## WHAT YOU WILL DO:
Go through the records and report each line holding the string "glass".

RECORD SET START

formula  symmetry  case  method  result
Lu3ONS2  I23  at 300 K  ML-r2SCAN  frequency at 90% cumulative lattice thermal conductivity 100 cm-1
hexagonal LaGa2(0001) on top of δ-ZnCl2(010)  -  -  ML-r2SCAN+rVV10  interfacial dipole -1.3 eV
# Properties predicted by machine learning for possibly hypothetical materials (not simulated directly)

palladium(111) deposited on anti-CdI2-structured tantalum hemicarbide (0001) | ML-r2SCAN+rVV10 (remark: this method failed a lab check) | work of separation W_sep: 5.62 J/m^2
palladium(111) deposited on orthorhombic perovskite-structured calcium titanate (100) | ML-r2SCAN+rVV10 (remark: this method failed a lab check) | work of separation W_sep: 1.09 J/m^2
rhenium(0001) deposited on MnP-structured palladium monosilicide (011) | ML-r2SCAN+rVV10 (remark: this method failed a lab check) | work of separation W_sep: 3.60 J/m^2
AgMg(110) deposited on V-terminated aluminium diboride-structured vanadium diboride (0001) | ML-r2SCAN+rVV10 (remark: this method failed a lab check) | work of separation W_sep: 3.15 J/m^2
nickel(111) deposited on β-NaFeO2-structured lithium gallate (010) | ML-r2SCAN+rVV10 (remark: this method failed a lab check) | work of separation W_sep: 1.58 J/m^2
magnesium(0001) deposited on B-terminated aluminium diboride-structured magnesium diboride (0001) | ML-r2SCAN+rVV10 (remark: this method failed a lab check) | work of separation W_sep: 3.86 J/m^2
strontium(111) deposited on spinel-structured zinc aluminate (001) | ML-r2SCAN+rVV10 (remark: this method failed a lab check) | work of separation W_sep: 1.17 J/m^2
lanthanum(111) deposited on antifluorite-structured sodium oxide (111) | ML-r2SCAN+rVV10 (remark: this method failed a lab check) | work of separation W_sep: 0.75 J/m^2
Rh(111) on CdF2(111) (fluorite structure) | ML-r2SCAN+rVV10 (remark: this method failed a lab check) | work of separation W_sep: 0.91 J/m^2
Os(0001) on OsO2(110) (rutile structure) | ML-r2SCAN+rVV10 (remark: this method failed a lab check) | work of separation W_sep: 2.56 J/m^2
chromium(110) deposited on C40-structured niobium disilicide (112̄1) | ML-r2SCAN+rVV10 (remark: this method failed a lab check) | work of separation W_sep: 4.02 J/m^2
NiAl(110) on PdCoO2(01−11) (delafossite structure) | ML-r2SCAN+rVV10 (remark: this method failed a lab check) | work of separation W_sep: 2.60 J/m^2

{"formula": "K2SnSe2S", "sg": "C2/m", "xc": "ML-HSE06", "predicted direct band gap [eV]": 2.84}
{"formula": "BaSiN2", "sg": "#61", "xc": "ML-r2SCAN", "m_pol (holes) [m₀]": 4.1}
{"formula": "Pd-In-Zn compound Pd5InZn4", "sg": "#123", "xc": "ML-r2SCAN", "Poisson's ratio σ": 0.371}
{"formula": "SrGeN2", "sg": "#61", "case": "temp. 300 K", "xc": "ML-r2SCAN", "lattice component of thermal conductivity (κl) [W m⁻¹ K⁻¹]": 2.07}
{"formula": "cadmium fluoride CdF2", "sg": "#225", "case": "cadmium interstitial (Cd_i)", "xc": "ML-r2SCAN with HSE06 band edges", "remark": "further charges may be stable", "(0/1+) level's depth below the conduction band minimum [eV]": 0.25}
{"formula": "CaMg2Ti8O19", "sg": "P1", "xc": "ML-r2SCAN shifted to the HSE06 gap", "direct absorption onset at α = 1 μm⁻¹ [eV]": 4.64}
{"formula": "Ba2GaSbO6", "sg": "#14", "xc": "ML-r2SCAN+U shifted to the HSE06 gap", "RI at 589 nm": 2.07}
{"formula": "zinc gallium titanium oxide ZnGa2TiO6", "sg": "#24", "xc": "ML-r2SCAN and HSE06", "highest infrared intensity among the vibrational modes [km/mol]": 1576}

Output of a DFT surrogate for real and hypothetical materials.

With ML-DFT (r2SCAN), we obtain for trigonal Sc9SbAuC3 (space group P3m1) a formation energy from the elements of -0.7 eV atom⁻¹.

nickel lead zirconium silicide Ni6Pb3Zr2Si (Immm, No. 71); ML-DFT (r2SCAN); estimated VBM–CBM gap 0.00 eV
ZnPtF6(01-12) (R-3) on IrF3(10-11) (R-3c); ML-r2SCAN+rVV10 (remark: this method failed a lab check); W_sep 1.32 J m⁻²
germanium(IV) sulfate(100) slab (C2/c, No. 15), from the bulk band edges; ML-hybrid DFT (HSE06); IP 10.53 eV
In0.1875Al0.75Ga0.0625As/InP heterojunction, coherently strained to (001)-oriented GaAs; ML-HSE06 + SOC (remark: this method failed a lab check); conduction band offset ΔE_c (positive if lower in the first layer) -0.39 eV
# ML estimates for real and hypothetical materials (not first-principles results)

Q: What does ML-r²SCAN with HSE06 band edges give for the point defect Na(Se) in NaAgSc2Se4 in R-3m, No. 166 (remark: further charges may be stable)?
A: The transition level above valence band (0/-1) is 1.57 eV.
Values estimated by a neural network

When NaInBiSb3 in Pnma is calculated with ML-DFT-r2SCAN, the electronic dielectric constant is 18.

Approximate values from a learned model

Calculations on PtIn2B2 (platinum indium boride) [I4/mmm, tetragonal] with ML-DFT-r2SCAN yield a bare plasma frequency ωpl of 5.83 eV.
With ML-DFT-r2SCAN, we obtain for Fe2V4Sn3C3 (iron vanadium tin carbide) [C2/c, monoclinic] a bare plasma frequency ωpl of 2.48 eV.
Calculations on the Cu-Au-Ni compound Cu12Au3Ni [P4/mmm, tetragonal] with ML-DFT-r2SCAN yield a bare plasma frequency ωpl of 6.73 eV.
With ML-DFT-r2SCAN, we obtain for the Sc-Mg-Ga compound Sc4MgGa3 [R-3m, rhombohedral] a bare plasma frequency ωpl of 2.79 eV.
With ML-DFT-r2SCAN, we obtain for the Cr-Ag-Pt-Au compound CrAg3PtAu4 [Cm, monoclinic] a bare plasma frequency ωpl of 4.57 eV.
Calculations on Pt4ZnSc2MgSr2 [P3m1, trigonal] with ML-DFT-r2SCAN yield a bare plasma frequency ωpl of 3.52 eV.
With ML-DFT-r2SCAN, we obtain for HfNiAl [Imma] a bare plasma frequency ωpl of 3.92 eV.
With ML-DFT-r2SCAN, we obtain for the Ti-Mo-Co-Al compound Ti2Mo4CoAl [R-3m, rhombohedral] a bare plasma frequency ωpl of 2.97 eV.
With ML-DFT-r2SCAN, we obtain for the Ca-Ta-Zn-Ir compound Ca3TaZn11Ir3 [P4/nmm, tetragonal] a bare plasma frequency ωpl of 3.06 eV.
With ML-DFT-r2SCAN, we obtain for Fe6SnTe2 (iron tin telluride) [I4mm, tetragonal] a bare plasma frequency ωpl of 2.85 eV.
Calculations on the Sr-Mg-Ag compound SrMg2Ag4 [Immm, orthorhombic] with ML-DFT-r2SCAN yield a bare plasma frequency ωpl of 5.47 eV.
With ML-DFT-r2SCAN, we obtain for Au5Pd4Ga4 [I4/m] a bare plasma frequency ωpl of 5.23 eV.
Estimates, from a fitted model

# ML-estimated forbidden gap [eV]; ML-estimated volume per atom [Å³]
CuY₂CaO₅, 2.38, 12.9
Er₃Rb₃As₄S₁₆, 2.30, 26
Ge₃As₄, 0.82, 23
InB₃O₃F₆, 6.05, 11.9
Rb₂SiP₂ (Ibam), 1.95, 30
GeTe₀.₀₃Se₀.₉₇, 1.08, 23
Sr0.99Yb0.01SiO3, 6.72, 14.5
AlTe, 2.08, 29
AgIn₅O₈, 2.83, 13.3
Sr₀.₁₅Pb₀.₈₅Se, 0.61, 29
InZn₁₂K₃SbP₉, 1.17, 21
Sr₀.₆₃Ba₂.₃₇MgNb₂O₉, 3.76, 13.7
K₂Si₂Hg₃S₈, 2.87, 25
AgCd₂Mg₂SmTe₆, 1.35, 31
Bi₆BrCu₃S₁₀, 0.76, 23
Hg₂SiSe₄, 1.61, 26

ML estimates for real and hypothetical materials:

compound & space group & case & theory & ΔE$_{f}$ [eV] \\
\hline
tetragonal CaV$_{3}$Te$_{7}$ & P42$_{1}$2, no. 90 & neutral Te monovacancy ($\mathrm{v_{Te}}$), Te-rich & ML-r2SCAN+U & 1.32 \\
tetragonal ScIr$_{2}$Zn$_{4}$ & P4$_{2}$/mnm, no. 136 & neutral Sc monovacancy (VSc), Sc-rich & ML-r2SCAN meta-GGA & 3.68 \\
monoclinic Ca$_{2}$Mn$_{5}$Fe$_{2}$TeO$_{16}$ & Pm, no. 6 & neutral O monovacancy (VO), O-rich & ML-r2SCAN meta-GGA & 2.44 \\
triclinic NaTaO$_{3}$ (sodium metatantalate) & P$\bar{1}$, no. 2 & neutral Ta monovacancy (VTa), Ta-rich & ML-r2SCAN meta-GGA & 14.99 \\
AlB4 & Pnnm & neutral Al vacancy, Al-rich & ML-r2SCAN meta-GGA & 0.52 \\
LiSbS & P213 & neutral Li vacancy, Li-rich & ML-r2SCAN meta-GGA & 2.66 \\
tetragonal Sr$_{2}$AuZn$_{3}$Sn$_{4}$ & P$\bar{4}$m2, no. 115 & neutral Sr monovacancy (VSr), Sr-rich & ML-r2SCAN meta-GGA & 3.09 \\
tetragonal Mn$_{2}$ZrSe$_{4}$ & P4$_{1}$22, no. 91 & neutral Se monovacancy (VSe), Se-rich & ML-r2SCAN+rVV10 & 3.14 \\
rhombohedral LaAlO$_{3}$ (lanthanum aluminum oxide) & R$\bar{3}$c, no. 167 & neutral O monovacancy (VO), O-rich & ML-r2SCAN meta-GGA & 6.85 \\
rhombohedral Na$_{6}$BaPt$_{8}$O$_{20}$ & R$\bar{3}$, no. 148 & neutral O monovacancy (VO), O-rich & ML-r2SCAN+U & 2.22 \\
monoclinic Na$_{2}$Cu$_{2}$PuTe$_{4}$ & C2/m, no. 12 & neutral Te monovacancy (VTe), Te-rich & ML-r2SCAN+rVV10 & 1.95 \\
Mg2Be3Ge4Te9 & P-1 & neutral Be vacancy, Be-rich & ML-r2SCAN+rVV10 & 1.31 \\
monoclinic NH$_{5}$FeP$_{3}$O$_{10}$ & C2/c, no. 15 & neutral O monovacancy (VO), O-rich & ML-r2SCAN+U & 3.78 \\
Tl5Tc3O14 & R-3m & neutral O vacancy, O-rich & ML-r2SCAN meta-GGA & 1.47 \\
cubic PMg & Pm$\bar{3}$m, no. 221 & neutral Mg monovacancy (VMg), Mg-rich & ML-r2SCAN meta-GGA & 1.66 \\
orthorhombic BaLuAuSe$_{3}$ & Cmcm, no. 63 & neutral Se monovacancy (VSe), Se-rich & ML-r2SCANh & 2.16 \\
hexagonal Co$_{3}$InSn$_{5}$ & P6/mmm, no. 191 & neutral In monovacancy (VIn), In-rich & ML-r2SCAN meta-GGA & 0.32 \\
orthorhombic Sr$_{5}$Co & Pnma, no. 62 & neutral Sr monovacancy (VSr), Sr-rich & ML-r2SCAN meta-GGA & 0.97 \\
monoclinic Zr$_{11}$SiSb$_{14}$Au$_{7}$ & C2/m, no. 12 & neutral Zr monovacancy (VZr), Zr-rich & ML-DFT (PBEsol) & 2.26 \\
orthorhombic Ba$_{2}$Zn$_{2}$F$_{9}$ & Pnma, no. 62 & neutral Zn monovacancy (VZn), Zn-rich & ML-r2SCAN meta-GGA & 8.35 \\
orthorhombic Sc$_{9}$Ge$_{2}$MoN$_{11}$ & Pmm2, no. 25 & neutral N monovacancy (VN), N-rich & ML-r2SCAN meta-GGA & 1.87 \\
orthorhombic Hf$_{3}$Mg$_{4}$Ga$_{4}$ & Immm, no. 71 & neutral Hf monovacancy (VHf), Hf-rich & ML-r2SCAN meta-GGA & 2.03 \\
LuAl22O34 & P-1 & neutral O vacancy, O-rich & ML-r2SCAN meta-GGA & 6.05 \\
orthorhombic CrRu$_{6}$Ga$_{4}$Al & Immm, no. 71 & neutral Ru monovacancy (VRu), Ru-rich & ML-r2SCAN meta-GGA & 1.16 \\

- Ag5Ga2 [C2/c], (110) surface: ML-r²SCAN E$_{vac}$ − E$_F$ 4.30 eV
- crystalline TaVN$_2$/a-HfSiO$_4$ interface, with 2 O/nm² at the interface: ML-r²SCAN (remark: a learned potential made the glass) unrelaxed W$_{sep}$ 2.20 J m-2
- orthorhombic B$_2$CoNb [Pnma, No. 62]: ML-r²SCAN predicted band gap E$_g$ 0.00 eV
- a-(SiO2)0.87(Ta2O5)0.102(Y2O3)0.028: ML-HSE (remark: a learned potential made the glass) predicted E$_g$ including tail states 5.35 eV
- orthorhombic As$_2$MgSi [C222, No. 21], Mg_Si + Si_Mg antisite pair, charge: 0: ML-r2SCAN+rVV10 formation energy of a close antisite pair 1.55 eV
- monoclinic Cs$_2$O$_7$P$_2$Tl$_2$ [C2/m, No. 12]: ML-HSE predicted band gap E$_g$ 4.54 eV
- orthorhombic Ga$_5$GeRh$_6$ (110) [Cmmm, No. 65]: ML-r²SCAN surface formation energy 1.28 J m-2
- single-layer zirconium trisulfide on a rhodium(100) electrode: ML-r2SCAN+rVV10 unrelaxed work of adhesion 3.62 J m-2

| Crystal | Space group | System | Method | Remark | Result |
|---|---|---|---|---|---|
| interface between Nb3In and gallium nitride (0001) | - | - | ML-r2SCAN with HSE06 band edges | this method failed a lab check | n-type barrier height 0.6 eV |
| YTh2N3 | P-3m1 | - | ML-DFT-r2SCAN | - | Drude plasma frequency 5.0 eV |
| ordered Al0.5In1.5TiO5 | P2_1 | - | ML-r2SCAN+U | - | effective mass (holes) 4 m0 |
| Y3PaMo4 | Cm | - | ML-DFT-r2SCAN | - | G 35 GPa |
| Ni4InN | C2/c | - | ML-DFT-HSE06 | - | estimated band gap 0.0 eV |
| CsScV2Te4 | Pmna | - | ML-DFT-r2SCAN | - | bulk modulus B0 34 GPa |
| InH18C19N2 | P-1 | - | ML-DFT-HSE06 | - | estimated band gap 1.7 eV |
| ruthenium diantimonide (101) [Pnnm]/aluminum niobate (20-1) [C2/m] interface | - | - | ML-r2SCAN+rVV10 with HSE06 band edges | - | VBM of the film relative to the substrate 2.7 eV |
| K12BaY13BiS25 | P1 | 300 K | ML-r2SCAN+rVV10 | - | lattice contribution to thermal conductivity in the isotopically pure limit 2.4 W/(m·K) |
| Y4C3S | Cmmm | - | ML-r2SCAN+rVV10 | - | Drude plasma frequency 2.4 eV |
| glassy Si0.129B0.682N0.188:H (15 at.% H, ρ = 1.779 g/cm³) | - | - | ML-r2SCAN+rVV10 | a learned potential made the glass | energy of formation -0.1 eV per atom |
| ordered Al0.75Ga1.25O3 | Ia-3d | Ga_Al + Al_Ga antisite pair, charge: 0 | ML-DFT-r2SCAN | - | E_f (close antisite pair) 0.2 eV |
Estimates, from a fitted model

# ML-estimated formation enthalpy [eV/atom]; ML-estimated incompressibility [GPa]; ML-estimated Debye temperature Θ_D [K]
Ca0.405Cd0.1344Sr0.2016Ba0.259F2: -3.94 66 348
CaAlTiO4F: -3.49 119 601
O2PRb: -2.19 23.8 242
K6MgSb2Se9: -1.01 17.3 162
EuSn4: -0.45 47.8 181
Nd2Ti2S7: -1.89 80 327
Na2CdO2: -1.45 66 381
Ce0.75La1.25Br5: -2.28 28.5 167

According to an ML model of the study of adsorption in HSE06 (starting from r²SCAN's structures), AlBeTi2 (110) (Fm-3m, No. 225) has an adsorption energy of COOH by HSE06 of -2.70 eV.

RECORD SET END

## EXERCISE SOLUTION:
- crystalline TaVN$_2$/a-HfSiO$_4$ interface, with 2 O/nm² at the interface: ML-r²SCAN (remark: a learned potential made the glass) unrelaxed W$_{sep}$ 2.20 J m-2
- a-(SiO2)0.87(Ta2O5)0.102(Y2O3)0.028: ML-HSE (remark: a learned potential made the glass) predicted E$_g$ including tail states 5.35 eV
| glassy Si0.129B0.682N0.188:H (15 at.% H, ρ = 1.779 g/cm³) | - | - | ML-r2SCAN+rVV10 | a learned potential made the glass | energy of formation -0.1 eV per atom |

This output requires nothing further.